■ **Instructions to follow**
Nothing but a number should be given: the count of lines in the data that include the string "section".

Saved data entries
Computed values

## w-GaN:B with B at 20.8% of cation sites, zero external stress, random alloy modelled by one Ga38B10N48 SQS
r2SCAN meta-GGA results
remark: the same calculation in r2SCAN+rVV10 missed its lab check
optical dielectric constant normal to the c-axis: 5.32
extraordinary component of the high-frequency dielectric tensor, E ∥ c: 5.56

## single Ir adatom on monolayer h-BN, unreacted on the surface
HSE06+D3(BJ)//r2SCAN+rVV10 results
remark: the same calculation in r2SCAN+rVV10 missed its lab check
single-atom adsorption strength relative to the gas-phase atom (higher = more strongly bound): 0.78 eV

## 4H-silicon carbide (P6_3mc, no. 186), Pb incorporated on the Si sublattice (Pb_Si), 4H, hex. Si lattice site, uncharged
HSE06 hybrid DFT results
remark: from a small supercell, whose images affect the defect strongly
Pb–C interatomic distance (3 closest C neighbours): 2.12 Å
Pb–C stretching force constant for the 3 nearest C neighbors: 13.0 eV/Å²
interatomic distance r(Pb–C) to the 4th closest C atom: 2.14 Å
bond-stretching force constant k between Pb and its 4th closest C atom: 12.0 eV/Å²

## InGaZnO4 (amorphous), O atom (bonded to 2 In and 1 Ga; 2.96 Å from the defect) at an O vacancy holding one H (charge -1; as H on metal; the missing O was bonded to 3 In and 1 Zn; nearest metals Zn at 1.5 Å, Zn at 1.7 Å, Zn at 1.8 Å, Zn at 2.4 Å and Zn at 3.2 Å)
HSE06 on r2SCAN geometries results
remark: such values missed their lab check; a learned potential made the glass; metals trap two of the electrons, and in HSE06 such forms are almost never as stable as charge +1; includes a lasting rearrangement of the glass
nuclear quadrupole coupling constant C_Q of ¹⁷O: 3.43 MHz

## wurtzite aluminum nitride (P6_3mc, no. 186), Cl incorporated on the N sublattice (Cl_N), charge -1, spin 1/2, about Cs symmetry, nucleus: Al with 4 N at 1.92 to 2.03 Å, 2.69 Å from the atom with the most spin
r2SCAN on HSE06 geometries results
remark: the sign means little, as η is near 1
²⁷Al nuclear quadrupole coupling constant (NQCC): -1.82 MHz

## zirconium trialuminide (I4/mmm, no. 139), vacant Al site (Va_Al), D0_23 lattice, crystallographic site with 4 equivalent positions per conventional cell and site symmetry mmm.
r2SCAN meta-GGA results
defect relaxation volume (128-site supercell): -2.6 Å³

## baddeleyite-type hafnium oxide, Se incorporated on the O sublattice (Se_O), O sublattice position coordinated by 3 Hf atoms, mean separation 2.08 Å, total spin magnetization 1 μB (charge state +1), 0 μB (charge state 0)
HSE06 hybrid DFT results
remark: it has rearranged away from the named sites; one charge is never the lowest (negative U); the host also self-traps holes; such energies were too low in their lab check
Eem for hole capture at q = 0 (vertical, if radiative): 0.97 eV
E_abs for hole photoemission to the valence band from q = +1 (vertical): 3.23 eV

## the aqueous cleavage of the Si-N bond of SiF3-NHSiH3 (a cluster model of silicon nitride) by NH2O⁻, 3 further explicit waters, etchant at 1 mol/L, associative path
r2SCAN-D4/SMD//B3LYP-D4 results
remark: this method missed its lab check
Int3 adduct free energy vs. free reactants (25 °C): -28.8 kJ/mol
Gibbs free energy change from the separated reactants to the fourth intermediate (an adduct) at 25 °C: -49.1 kJ/mol
relative Gibbs energy of intermediate 5 (adduct, 25 °C, separated reactants = 0): -78.1 kJ/mol
relative Gibbs energy of the post-reaction complex (25 °C, separated reactants as zero): -88.3 kJ/mol

## 1T-PtSe2-monolayer-supported Rh2 cluster, most favorable lying-down configuration
r2SCAN+rVV10 results
minimum intra-cluster Rh-Rh bond length: 2.91 Å
minimum distance to surface Se atoms: 2.33 Å
cluster charge by Bader (QTAIM) partitioning: 0.25 e
net Hirshfeld spin moment of the cluster: 1.6 Bohr magnetons
E_adh (vs. isolated cluster at its as-adsorbed geometry, positive if bound): 4.79 eV

## the gas-phase dissociative electron attachment e⁻ + RhF3 → RhF2 + F⁻
B2GP-PLYP-D3(BJ)//ωB97X-D3(BJ) results
remark: not checked against measurements
thermochemical reaction threshold ΔE(0 K): -0.89 eV

## electron-impact fragmentation of FeOCl gas into the cation FeO⁺ and the atomic anion Cl⁻
r2SCAN-D4//ωB97X-D3(BJ) results
remark: not checked against measurements; a ground state's spin is unsure
thermochemical reaction threshold ΔE(0 K): 9.16 eV

## a-SiO2 (4.1 OH/nm²), reaction iPrOH → OiPr* + H* (by O-H scission, opening one of the surface's Si-O bonds; iPrOH = isopropanol), 1.45 nm² supercell, gas pressure 10 Pa
transition-state theory on optB88-vdW//r2SCAN+rVV10 results
remark: r2SCAN+rVV10 missed its lab check on sticking probabilities; a higher saddle may lie on the way; a lower path may exist; one patch of a glass that a learned potential made; the slab has a lower form; with estimated vibrations
Arrhenius activation energy for reaction from the adsorbed state (250 °C): 1.41 eV
base-10 logarithm of the unimolecular rate constant from the adsorbed state in s⁻¹ at 250 °C: -0.6
log10 of the rate constant of the reverse reaction in s⁻¹ at 250 °C: 1.8
log₁₀ of the forward reaction rate per surface site (s⁻¹) at 250 °C, back reaction ignored: -2.6

## clean W(110), C atom (in CH3; bonded to 3 H, and to 3 W of the surface; one of 2 alike) of reacted GaMe3 (split into CH3Ga (on W) and 2 × CH3 (on W)), areal coverage of 0.88 per square nanometer
RPBE ΔSCF on r2SCAN+rVV10 geometries results
remark: its lab check passed, but had no case like this; other products may be lower
C 1s core-electron binding energy (CEBE) from EF on a scale anchored to one measured line: 284.43 eV

## Al(Me-amd)(C2H5) adsorbed on Al-terminated θ-CuAl2(001), Me-amd: N,N'-dimethylacetamidinate
RPBE//rev-vdW-DF2 results
remark: the same calculation in rev-vdW-DF2 missed its lab check
E_f (vs. Al(s), CH4(g), NH3(g), H2(g)): 5.83 eV

## the reaction Ti(N(CH3)2)2Cl* → Ti(N(CH3)2)Cl* + N(CH3)2* on Al-terminated Al3Ti(110)
RPBE//rev-vdW-DF2 results
remark: this method puts whole depositions too far uphill; the program warned about an electronic state
reaction energy with each species adsorbed separately: -0.05 eV

## reaction LuOCl(g) → LuCl(g) + O(g)
ωB97M-V//ωB97X-D3(BJ) results
remark: not checked against measurements
bond dissociation energy D_0: 5.41 eV

## w-AlN:Er with Er at 33.3% of cation sites, cell relaxed to zero stress, single Al32Er16N48 SQS, all units switched together via the layered hexagonal phase
HSE06 on r2SCAN+rVV10 geometries results
remark: 4f levels left out
calculated band gap Eg (at the transition state): 2.53 eV

## bare RuAl(110), surface Al atom (bonded to 6 Ru and 2 Al, and to F of the adsorbate; level with the adsorbate-free surface's top heavy atom; one of 2 alike) beside reacted F2 (split into 2 × F (on Al and Ru)), coverage 1.00 per nm²
r2SCAN on r2SCAN+rVV10 geometries results
remark: other products may be lower
Bader charge on Al in the ground state: 1.99 e
Q_Bader of Al (final state, incl. core-hole charge): 0.85 e

## otherwise H-passivated (110) surface of Ge, band of the umbrella of SiH3 bonded to Si (one mode per cell) at the reacting site after the step Si2H6(g) → Si2H5* + H* (at two bonded surface atoms (bare Ge and bare Ge)), 1.4 nm² supercell
rev-vdW-DF2 results
remark: the product may have lower forms
harmonic normal-mode frequency: 834 cm^-1

## isolated Mo adatom on Cu(100) whose top layer contains Si at a fraction of 1/4
r2SCAN+rVV10 results
remark: not checked against measurements; the adatom is metastable, as it's lower once it enters or rearranges the surface; functionals disagree on its spin; the added element's arrangement is assumed
Ed (hopping, easiest direction): 0.759 eV
activation energy for adatom exchange with a surface atom: 0.332 eV

## elementary step CH3N(CH)CH2* + * → CH3N(C)CH2* + H* on Mo(110)
harmonic transition-state theory on rev-vdW-DF2 results
remark: this method missed its lab check on barriers
log10 kf(200 °C) in s⁻¹: 8.5
log10 kf(300 °C) in s⁻¹: 9.3
log10 kf(400 °C) in s⁻¹: 9.9
log10 kb (s⁻¹ per site, unit coverages) at 300 °C: 5.5

## surface decomposition of CH3CHCH3* to CH3CCH3* + H* on the Si termination of NiSi2(111)
rev-vdW-DF2 results
length of the breaking C-H bond in the transition state: 1.84 Å
abs(ν_imag) at the TS, rigid slab: 718 cm^-1
total net Bader charge of the adsorbed species in the TS geometry: -0.89 e
ΔE_ZPE‡ for the forward reaction: -0.19 eV

## exchange reaction IrH(CO)4(g) + SiH2Cl2(g) → IrCl(CO)4(g) + SiH3Cl(g)
ωB97X-D3(BJ) results
entropy of reaction at 298 K and 1 bar: -2.5 J/(mol K)
ZPE contribution to the enthalpy of reaction: -3.4 kJ/mol

## a-InGaZnO (In:Ga:Zn = 5:1:3), O atom (bonded to 2 In and 2 Zn; to 3 In and 2 Zn without the defect; 3.24 Å from the defect) at an O vacancy (charge +2; the missing O was bonded to 1 In, 1 Ga and 2 Zn; nearest metals Zn at 2.0 Å, Zn at 2.3 Å, In at 2.6 Å, Ga at 2.9 Å and Ga at 3.2 Å)
LAK on r2SCAN geometries results
remark: such values missed their lab check; a learned potential made the glass; includes a lasting rearrangement of the glass
nuclear quadrupole coupling constant C_Q of ¹⁷O: 1.75 MHz

## amorphous Ga-Zn mixed oxide with a molar Ga-to-Zn ratio of 2:1, O atom (neighbours Ga at 1.79 Å (which has 4 O), Zn at 1.93 Å (4 O), Zn at 1.98 Å (5 O); 2.39 Å from the defect) at interstitial H (charge 0; as H on metal; nearest metals Zn at 1.7 Å, Ga at 1.9 Å, Ga at 2.6 Å, Zn at 2.8 Å and Ga at 3.4 Å)
HSE06 on r2SCAN geometries results
remark: a learned potential made the glass; the structure isn't a minimum in HSE06; this form is never the stable one in HSE06
atomic s spin population ρs in the PAW sphere: 0.005 electrons
p-projected spin density integrated over the atomic PAW sphere: 0.065 electrons

## hexagonal Laves phase ReBe2, single-crystalline, (10-11) top surface, in-plane current with I ⟂ [-12-10], specularity parameter p = 0 at all surfaces
r2SCAN + a Boltzmann size-effect model results
remark: not checked against measurements; its bulk resistivity comes from a calculation that missed its lab check
electrical resistivity at T = 295 K for a square cross-section interconnect line with 5 nm width: 27.6 uOhm cm
electrical resistivity at T = 295 K for a square cross-section interconnect line with 10 nm width: 20.1 uOhm cm
electrical resistivity at T = 295 K for a square cross-section interconnect line with 20 nm width: 16.3 uOhm cm

## Σ5 (310)[001] symmetric tilt coincidence-site-lattice boundary in CsCl-type RhAl with Cl occupying the Rh site, one segregated atom for every 0.84 nm² of boundary
r2SCAN meta-GGA results
remark: not checked against measurements
ΔW_sep per solute atom (Rice-Wang), as-cleaved solute site, negative for embrittlement: -4.21 eV
ΔW_sep per unit area, no solute redistribution after cleavage: -0.80 J/m2
E_seg^FS (substitutional in bulk RhAl → as-cleaved surface site, negative = bound): -6.79 eV

## the reaction RuF5* + SiH3* → RuF4* + SiH3F* on Ru/Si-terminated CsCl-type RuSi(110)
RPBE//rev-vdW-DF2 results
remark: this method puts whole depositions too far uphill
reaction energy with each species adsorbed separately: -0.92 eV

## second intermediate in the aqueous cleavage of the Ti-N bond of Ti(OH)3-NH2 (a cluster model of the oxidised surface of a nitride of Ti) by HCl, 3 further explicit waters, etchant at 1 mol/L, its parts already together, a path on which the metal first binds the new group; at this point: with the bond whole and a new group other than water on the metal
ωB97M-V/SMD//B3LYP-D4 results
Ti(central)–N(leaving) Wiberg index: 0.39
q_IAO(central Ti): 1.31 e
partial charge on the leaving nitrogen from intrinsic atomic orbital analysis: -0.78 e
bond order (Wiberg) of the new Ti–Cl linkage: 0.53

## Y3Ni6Al2 (Im-3m, no. 229), structure optimized with r2SCAN
GGA-PBEsol results
ρ₀ × λ, isotropic constant electron mean free path: 25.8 ×10⁻¹⁶ Ω m²

## c-indium oxide, Ga incorporated on the In sublattice (Ga_In), In sublattice position coordinated by 6 O atoms, mean separation 2.18 Å, total spin magnetization 1 μB (charge state +1), 0 μB (charge state 0)
HSE06 hybrid DFT results
remark: the host also self-traps holes; from an extrapolated curve; such barriers missed their lab check, and real ones can be far lower
classical hole-capture energy barrier from the crossing of the configuration-coordinate curves, initial charge 0: 0.12 eV
hole capture barrier from Marcus theory (initial charge state 0): 0.15 eV

## SiH3(NiPr2) on the fluorinated β-Ga2O3(010) surface carrying 2.9 terminal and 8.7 bridging F atoms per nm², coverage 0.73 per nm², reacted: split into SiC6H16N (on F) and H (on Ga), 1 Si-H bond opened
RPBE-D3//r2SCAN+rVV10 results
remark: not checked against measurements; the surface is metastable, as it has a lower form; other products may be lower
reaction energy for chemisorption from the gas, with reaction at the surface (negative = exothermic): -1.71 eV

■ **Output below**
3